EXERCISE PROMPT: Your answer is the lines below, exactly, from the one that contains "zinc-blende GaAs in" through the one that contains "wurtzite ZnO in", both included.

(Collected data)
====================

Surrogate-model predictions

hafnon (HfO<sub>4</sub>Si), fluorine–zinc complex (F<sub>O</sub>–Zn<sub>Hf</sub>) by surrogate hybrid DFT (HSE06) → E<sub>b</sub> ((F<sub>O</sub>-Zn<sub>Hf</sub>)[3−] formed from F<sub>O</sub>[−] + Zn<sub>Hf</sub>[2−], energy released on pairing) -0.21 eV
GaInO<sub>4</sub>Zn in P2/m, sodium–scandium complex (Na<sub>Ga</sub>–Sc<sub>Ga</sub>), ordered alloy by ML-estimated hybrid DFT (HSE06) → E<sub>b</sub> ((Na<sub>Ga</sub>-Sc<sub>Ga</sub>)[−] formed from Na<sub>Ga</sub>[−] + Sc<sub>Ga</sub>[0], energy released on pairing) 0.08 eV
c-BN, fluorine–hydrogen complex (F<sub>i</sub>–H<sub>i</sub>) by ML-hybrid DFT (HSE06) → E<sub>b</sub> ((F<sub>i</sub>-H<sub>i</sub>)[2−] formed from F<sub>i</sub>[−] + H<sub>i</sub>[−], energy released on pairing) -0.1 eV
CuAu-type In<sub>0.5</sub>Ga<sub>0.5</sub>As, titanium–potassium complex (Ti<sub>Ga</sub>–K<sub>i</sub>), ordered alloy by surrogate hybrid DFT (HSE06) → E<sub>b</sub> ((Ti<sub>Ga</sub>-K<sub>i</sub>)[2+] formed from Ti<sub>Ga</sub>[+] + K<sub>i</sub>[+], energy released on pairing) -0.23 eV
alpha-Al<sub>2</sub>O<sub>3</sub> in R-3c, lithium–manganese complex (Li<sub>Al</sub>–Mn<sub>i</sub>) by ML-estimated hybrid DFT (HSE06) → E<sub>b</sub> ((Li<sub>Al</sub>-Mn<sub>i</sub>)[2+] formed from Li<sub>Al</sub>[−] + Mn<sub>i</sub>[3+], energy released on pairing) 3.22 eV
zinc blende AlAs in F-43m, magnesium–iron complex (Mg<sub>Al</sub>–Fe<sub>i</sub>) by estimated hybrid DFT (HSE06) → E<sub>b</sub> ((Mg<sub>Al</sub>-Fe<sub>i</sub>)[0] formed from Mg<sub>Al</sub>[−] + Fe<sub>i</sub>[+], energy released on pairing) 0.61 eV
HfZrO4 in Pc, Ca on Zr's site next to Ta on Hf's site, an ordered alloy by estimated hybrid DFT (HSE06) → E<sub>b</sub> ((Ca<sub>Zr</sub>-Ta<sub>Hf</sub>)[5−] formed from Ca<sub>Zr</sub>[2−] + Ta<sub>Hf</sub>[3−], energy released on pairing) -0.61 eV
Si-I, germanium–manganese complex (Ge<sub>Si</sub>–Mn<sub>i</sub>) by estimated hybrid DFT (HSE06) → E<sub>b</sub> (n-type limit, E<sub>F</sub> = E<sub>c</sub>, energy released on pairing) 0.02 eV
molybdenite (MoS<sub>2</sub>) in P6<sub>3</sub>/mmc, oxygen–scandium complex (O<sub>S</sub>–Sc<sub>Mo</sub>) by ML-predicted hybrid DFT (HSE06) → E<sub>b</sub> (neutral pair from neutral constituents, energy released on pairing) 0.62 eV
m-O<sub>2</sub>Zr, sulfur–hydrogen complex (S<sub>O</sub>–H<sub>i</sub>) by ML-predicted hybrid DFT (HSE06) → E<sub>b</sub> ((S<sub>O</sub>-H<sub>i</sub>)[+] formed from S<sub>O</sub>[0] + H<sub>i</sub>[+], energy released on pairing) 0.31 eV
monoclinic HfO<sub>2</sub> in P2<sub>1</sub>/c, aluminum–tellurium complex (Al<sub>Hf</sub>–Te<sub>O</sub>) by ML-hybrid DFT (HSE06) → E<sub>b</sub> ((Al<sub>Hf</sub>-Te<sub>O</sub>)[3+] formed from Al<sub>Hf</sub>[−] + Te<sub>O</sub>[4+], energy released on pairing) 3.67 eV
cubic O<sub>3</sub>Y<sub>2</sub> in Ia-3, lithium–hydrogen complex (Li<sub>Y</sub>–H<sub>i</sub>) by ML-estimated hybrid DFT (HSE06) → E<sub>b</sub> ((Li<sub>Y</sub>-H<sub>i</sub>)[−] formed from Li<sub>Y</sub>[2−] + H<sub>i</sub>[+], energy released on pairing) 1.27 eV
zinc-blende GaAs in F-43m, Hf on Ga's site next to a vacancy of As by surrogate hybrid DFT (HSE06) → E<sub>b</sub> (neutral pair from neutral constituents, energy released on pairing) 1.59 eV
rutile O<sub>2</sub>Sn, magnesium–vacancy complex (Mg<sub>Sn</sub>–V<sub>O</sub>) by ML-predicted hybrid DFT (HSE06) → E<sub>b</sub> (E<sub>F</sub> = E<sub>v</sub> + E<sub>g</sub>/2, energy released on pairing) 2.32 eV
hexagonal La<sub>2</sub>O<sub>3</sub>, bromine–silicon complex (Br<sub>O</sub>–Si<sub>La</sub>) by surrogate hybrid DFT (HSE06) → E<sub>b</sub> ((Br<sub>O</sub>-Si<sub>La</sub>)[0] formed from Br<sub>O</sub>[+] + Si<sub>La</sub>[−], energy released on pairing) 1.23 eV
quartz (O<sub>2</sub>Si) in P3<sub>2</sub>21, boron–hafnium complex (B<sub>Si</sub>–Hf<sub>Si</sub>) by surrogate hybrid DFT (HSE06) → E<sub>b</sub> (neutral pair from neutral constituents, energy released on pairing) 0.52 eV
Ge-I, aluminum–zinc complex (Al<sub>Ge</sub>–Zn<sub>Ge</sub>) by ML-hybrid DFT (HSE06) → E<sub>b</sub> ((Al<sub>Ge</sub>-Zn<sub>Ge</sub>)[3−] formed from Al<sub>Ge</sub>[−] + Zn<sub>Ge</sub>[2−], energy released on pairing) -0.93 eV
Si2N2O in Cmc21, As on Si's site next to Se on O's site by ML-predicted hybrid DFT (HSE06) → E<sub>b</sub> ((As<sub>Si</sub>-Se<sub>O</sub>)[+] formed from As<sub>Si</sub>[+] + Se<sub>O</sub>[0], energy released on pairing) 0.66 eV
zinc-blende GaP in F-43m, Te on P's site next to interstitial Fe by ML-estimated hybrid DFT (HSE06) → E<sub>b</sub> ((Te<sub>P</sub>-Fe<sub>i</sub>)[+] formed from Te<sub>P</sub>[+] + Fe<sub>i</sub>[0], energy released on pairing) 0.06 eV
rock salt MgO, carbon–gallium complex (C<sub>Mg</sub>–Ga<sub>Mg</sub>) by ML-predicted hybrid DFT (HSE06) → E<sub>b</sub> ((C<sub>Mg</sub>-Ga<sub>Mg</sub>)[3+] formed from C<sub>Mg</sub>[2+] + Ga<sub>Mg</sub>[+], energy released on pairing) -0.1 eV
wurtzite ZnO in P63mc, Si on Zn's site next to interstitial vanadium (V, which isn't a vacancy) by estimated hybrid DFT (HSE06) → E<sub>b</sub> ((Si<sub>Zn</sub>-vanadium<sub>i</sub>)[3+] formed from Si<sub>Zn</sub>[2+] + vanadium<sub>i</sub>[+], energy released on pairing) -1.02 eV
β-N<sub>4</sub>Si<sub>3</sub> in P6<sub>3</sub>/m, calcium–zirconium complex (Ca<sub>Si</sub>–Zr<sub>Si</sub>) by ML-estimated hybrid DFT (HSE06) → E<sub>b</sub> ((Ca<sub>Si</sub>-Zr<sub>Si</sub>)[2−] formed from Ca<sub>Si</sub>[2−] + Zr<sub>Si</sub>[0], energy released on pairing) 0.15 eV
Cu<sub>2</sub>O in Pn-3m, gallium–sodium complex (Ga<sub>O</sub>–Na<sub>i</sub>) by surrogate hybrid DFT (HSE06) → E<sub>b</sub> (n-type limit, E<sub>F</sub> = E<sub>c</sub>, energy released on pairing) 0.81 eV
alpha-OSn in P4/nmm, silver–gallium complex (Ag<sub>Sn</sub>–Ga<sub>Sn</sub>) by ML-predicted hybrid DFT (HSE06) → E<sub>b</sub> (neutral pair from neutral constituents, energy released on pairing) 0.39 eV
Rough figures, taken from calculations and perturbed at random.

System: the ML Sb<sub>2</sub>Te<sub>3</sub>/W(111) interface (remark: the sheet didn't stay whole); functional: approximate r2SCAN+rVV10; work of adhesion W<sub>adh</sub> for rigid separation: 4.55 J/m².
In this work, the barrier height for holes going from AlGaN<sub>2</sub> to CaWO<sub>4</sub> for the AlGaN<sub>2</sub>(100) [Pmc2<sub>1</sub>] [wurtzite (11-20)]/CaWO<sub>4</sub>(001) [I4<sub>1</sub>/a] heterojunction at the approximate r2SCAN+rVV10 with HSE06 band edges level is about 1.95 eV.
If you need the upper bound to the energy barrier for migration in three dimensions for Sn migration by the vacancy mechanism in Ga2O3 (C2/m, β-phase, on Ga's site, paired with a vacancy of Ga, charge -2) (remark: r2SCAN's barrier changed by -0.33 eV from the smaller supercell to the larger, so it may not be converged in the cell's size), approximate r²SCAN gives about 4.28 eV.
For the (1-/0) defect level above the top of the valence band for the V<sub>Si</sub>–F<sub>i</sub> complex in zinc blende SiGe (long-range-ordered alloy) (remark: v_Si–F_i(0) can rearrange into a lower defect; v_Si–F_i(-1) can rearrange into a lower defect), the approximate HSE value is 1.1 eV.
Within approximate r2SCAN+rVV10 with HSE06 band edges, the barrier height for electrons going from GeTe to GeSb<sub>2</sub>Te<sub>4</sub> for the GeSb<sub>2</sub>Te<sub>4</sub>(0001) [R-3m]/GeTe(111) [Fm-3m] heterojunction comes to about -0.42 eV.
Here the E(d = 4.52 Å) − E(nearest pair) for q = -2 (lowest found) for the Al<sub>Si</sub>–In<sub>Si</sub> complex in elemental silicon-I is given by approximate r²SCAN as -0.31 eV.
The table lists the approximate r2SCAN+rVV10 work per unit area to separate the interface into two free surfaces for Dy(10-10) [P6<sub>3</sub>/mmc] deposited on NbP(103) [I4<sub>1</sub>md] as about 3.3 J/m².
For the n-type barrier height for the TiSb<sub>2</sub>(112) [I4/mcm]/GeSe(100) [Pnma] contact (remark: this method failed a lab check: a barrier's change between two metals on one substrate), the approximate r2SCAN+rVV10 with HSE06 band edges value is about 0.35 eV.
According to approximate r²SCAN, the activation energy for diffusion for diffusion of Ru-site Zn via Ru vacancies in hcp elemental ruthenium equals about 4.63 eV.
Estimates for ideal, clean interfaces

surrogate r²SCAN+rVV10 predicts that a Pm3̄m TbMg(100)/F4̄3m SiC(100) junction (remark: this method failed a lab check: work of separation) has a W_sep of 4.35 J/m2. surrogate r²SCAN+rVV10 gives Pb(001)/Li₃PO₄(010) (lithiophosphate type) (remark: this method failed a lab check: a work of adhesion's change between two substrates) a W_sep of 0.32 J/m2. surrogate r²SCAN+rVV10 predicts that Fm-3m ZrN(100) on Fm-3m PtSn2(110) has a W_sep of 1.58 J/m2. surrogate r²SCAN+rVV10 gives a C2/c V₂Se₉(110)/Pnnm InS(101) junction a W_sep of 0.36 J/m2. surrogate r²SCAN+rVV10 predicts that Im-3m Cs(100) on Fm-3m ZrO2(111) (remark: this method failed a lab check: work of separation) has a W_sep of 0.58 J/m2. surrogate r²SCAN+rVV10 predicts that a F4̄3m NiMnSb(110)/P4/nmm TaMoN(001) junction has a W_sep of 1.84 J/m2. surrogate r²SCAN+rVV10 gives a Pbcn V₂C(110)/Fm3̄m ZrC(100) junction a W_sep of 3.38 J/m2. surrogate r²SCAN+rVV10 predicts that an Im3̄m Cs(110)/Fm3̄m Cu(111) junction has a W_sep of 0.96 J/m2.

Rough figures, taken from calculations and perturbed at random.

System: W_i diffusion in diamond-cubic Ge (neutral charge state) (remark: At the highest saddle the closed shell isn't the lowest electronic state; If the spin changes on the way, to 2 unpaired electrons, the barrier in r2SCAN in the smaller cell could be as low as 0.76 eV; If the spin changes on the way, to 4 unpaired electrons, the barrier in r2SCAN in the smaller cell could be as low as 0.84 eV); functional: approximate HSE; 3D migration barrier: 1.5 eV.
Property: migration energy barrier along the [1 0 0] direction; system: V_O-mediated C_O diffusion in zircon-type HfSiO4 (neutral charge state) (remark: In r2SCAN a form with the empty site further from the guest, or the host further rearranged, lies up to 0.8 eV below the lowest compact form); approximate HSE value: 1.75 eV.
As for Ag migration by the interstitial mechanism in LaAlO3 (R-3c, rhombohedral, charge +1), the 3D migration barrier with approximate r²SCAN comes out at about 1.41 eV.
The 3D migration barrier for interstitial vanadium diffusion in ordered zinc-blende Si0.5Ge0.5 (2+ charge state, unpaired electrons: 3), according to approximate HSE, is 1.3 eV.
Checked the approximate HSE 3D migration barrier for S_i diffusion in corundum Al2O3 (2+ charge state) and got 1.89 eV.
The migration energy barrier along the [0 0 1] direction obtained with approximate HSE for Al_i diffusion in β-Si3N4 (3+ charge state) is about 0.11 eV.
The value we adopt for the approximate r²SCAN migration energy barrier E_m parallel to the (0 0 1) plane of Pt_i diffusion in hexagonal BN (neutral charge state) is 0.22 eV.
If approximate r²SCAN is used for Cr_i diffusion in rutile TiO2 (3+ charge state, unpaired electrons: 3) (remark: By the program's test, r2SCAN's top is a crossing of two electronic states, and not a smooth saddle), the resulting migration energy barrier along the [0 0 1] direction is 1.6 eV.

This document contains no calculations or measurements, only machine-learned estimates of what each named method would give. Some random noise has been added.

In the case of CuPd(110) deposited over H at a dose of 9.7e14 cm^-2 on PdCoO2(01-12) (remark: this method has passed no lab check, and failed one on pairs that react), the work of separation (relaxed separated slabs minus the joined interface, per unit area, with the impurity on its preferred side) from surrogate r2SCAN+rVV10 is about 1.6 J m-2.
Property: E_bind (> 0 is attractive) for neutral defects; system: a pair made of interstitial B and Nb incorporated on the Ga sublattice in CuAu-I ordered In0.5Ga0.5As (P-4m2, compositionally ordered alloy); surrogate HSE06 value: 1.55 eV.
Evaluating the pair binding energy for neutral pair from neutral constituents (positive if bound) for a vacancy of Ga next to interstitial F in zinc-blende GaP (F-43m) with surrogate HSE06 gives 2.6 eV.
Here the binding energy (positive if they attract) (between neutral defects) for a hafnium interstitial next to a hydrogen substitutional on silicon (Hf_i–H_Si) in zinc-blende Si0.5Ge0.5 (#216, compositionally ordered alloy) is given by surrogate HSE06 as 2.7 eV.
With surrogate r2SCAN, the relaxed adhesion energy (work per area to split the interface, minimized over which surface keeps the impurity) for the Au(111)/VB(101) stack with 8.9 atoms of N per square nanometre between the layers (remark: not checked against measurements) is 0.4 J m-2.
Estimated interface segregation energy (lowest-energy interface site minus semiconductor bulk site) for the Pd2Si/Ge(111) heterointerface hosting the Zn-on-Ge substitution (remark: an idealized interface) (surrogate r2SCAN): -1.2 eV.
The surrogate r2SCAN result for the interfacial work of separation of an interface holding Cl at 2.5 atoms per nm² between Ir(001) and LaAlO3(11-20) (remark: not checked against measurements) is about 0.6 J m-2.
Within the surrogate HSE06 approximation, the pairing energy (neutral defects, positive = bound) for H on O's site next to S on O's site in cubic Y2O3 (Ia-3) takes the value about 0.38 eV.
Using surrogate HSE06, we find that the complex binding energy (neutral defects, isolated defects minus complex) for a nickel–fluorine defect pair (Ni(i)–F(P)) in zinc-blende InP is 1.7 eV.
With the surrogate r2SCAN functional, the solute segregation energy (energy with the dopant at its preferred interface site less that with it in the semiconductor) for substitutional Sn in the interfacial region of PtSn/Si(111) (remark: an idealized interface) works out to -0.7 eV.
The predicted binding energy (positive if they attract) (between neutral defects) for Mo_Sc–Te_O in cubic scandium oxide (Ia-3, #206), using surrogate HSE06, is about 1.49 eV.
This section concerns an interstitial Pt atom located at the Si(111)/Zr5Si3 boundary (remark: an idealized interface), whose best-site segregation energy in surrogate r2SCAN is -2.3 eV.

====================

OUTPUT OF THE EXERCISE:
zinc-blende GaAs in F-43m, Hf on Ga's site next to a vacancy of As by surrogate hybrid DFT (HSE06) → E<sub>b</sub> (neutral pair from neutral constituents, energy released on pairing) 1.59 eV
rutile O<sub>2</sub>Sn, magnesium–vacancy complex (Mg<sub>Sn</sub>–V<sub>O</sub>) by ML-predicted hybrid DFT (HSE06) → E<sub>b</sub> (E<sub>F</sub> = E<sub>v</sub> + E<sub>g</sub>/2, energy released on pairing) 2.32 eV
hexagonal La<sub>2</sub>O<sub>3</sub>, bromine–silicon complex (Br<sub>O</sub>–Si<sub>La</sub>) by surrogate hybrid DFT (HSE06) → E<sub>b</sub> ((Br<sub>O</sub>-Si<sub>La</sub>)[0] formed from Br<sub>O</sub>[+] + Si<sub>La</sub>[−], energy released on pairing) 1.23 eV
quartz (O<sub>2</sub>Si) in P3<sub>2</sub>21, boron–hafnium complex (B<sub>Si</sub>–Hf<sub>Si</sub>) by surrogate hybrid DFT (HSE06) → E<sub>b</sub> (neutral pair from neutral constituents, energy released on pairing) 0.52 eV
Ge-I, aluminum–zinc complex (Al<sub>Ge</sub>–Zn<sub>Ge</sub>) by ML-hybrid DFT (HSE06) → E<sub>b</sub> ((Al<sub>Ge</sub>-Zn<sub>Ge</sub>)[3−] formed from Al<sub>Ge</sub>[−] + Zn<sub>Ge</sub>[2−], energy released on pairing) -0.93 eV
Si2N2O in Cmc21, As on Si's site next to Se on O's site by ML-predicted hybrid DFT (HSE06) → E<sub>b</sub> ((As<sub>Si</sub>-Se<sub>O</sub>)[+] formed from As<sub>Si</sub>[+] + Se<sub>O</sub>[0], energy released on pairing) 0.66 eV
zinc-blende GaP in F-43m, Te on P's site next to interstitial Fe by ML-estimated hybrid DFT (HSE06) → E<sub>b</sub> ((Te<sub>P</sub>-Fe<sub>i</sub>)[+] formed from Te<sub>P</sub>[+] + Fe<sub>i</sub>[0], energy released on pairing) 0.06 eV
rock salt MgO, carbon–gallium complex (C<sub>Mg</sub>–Ga<sub>Mg</sub>) by ML-predicted hybrid DFT (HSE06) → E<sub>b</sub> ((C<sub>Mg</sub>-Ga<sub>Mg</sub>)[3+] formed from C<sub>Mg</sub>[2+] + Ga<sub>Mg</sub>[+], energy released on pairing) -0.1 eV
wurtzite ZnO in P63mc, Si on Zn's site next to interstitial vanadium (V, which isn't a vacancy) by estimated hybrid DFT (HSE06) → E<sub>b</sub> ((Si<sub>Zn</sub>-vanadium<sub>i</sub>)[3+] formed from Si<sub>Zn</sub>[2+] + vanadium<sub>i</sub>[+], energy released on pairing) -1.02 eV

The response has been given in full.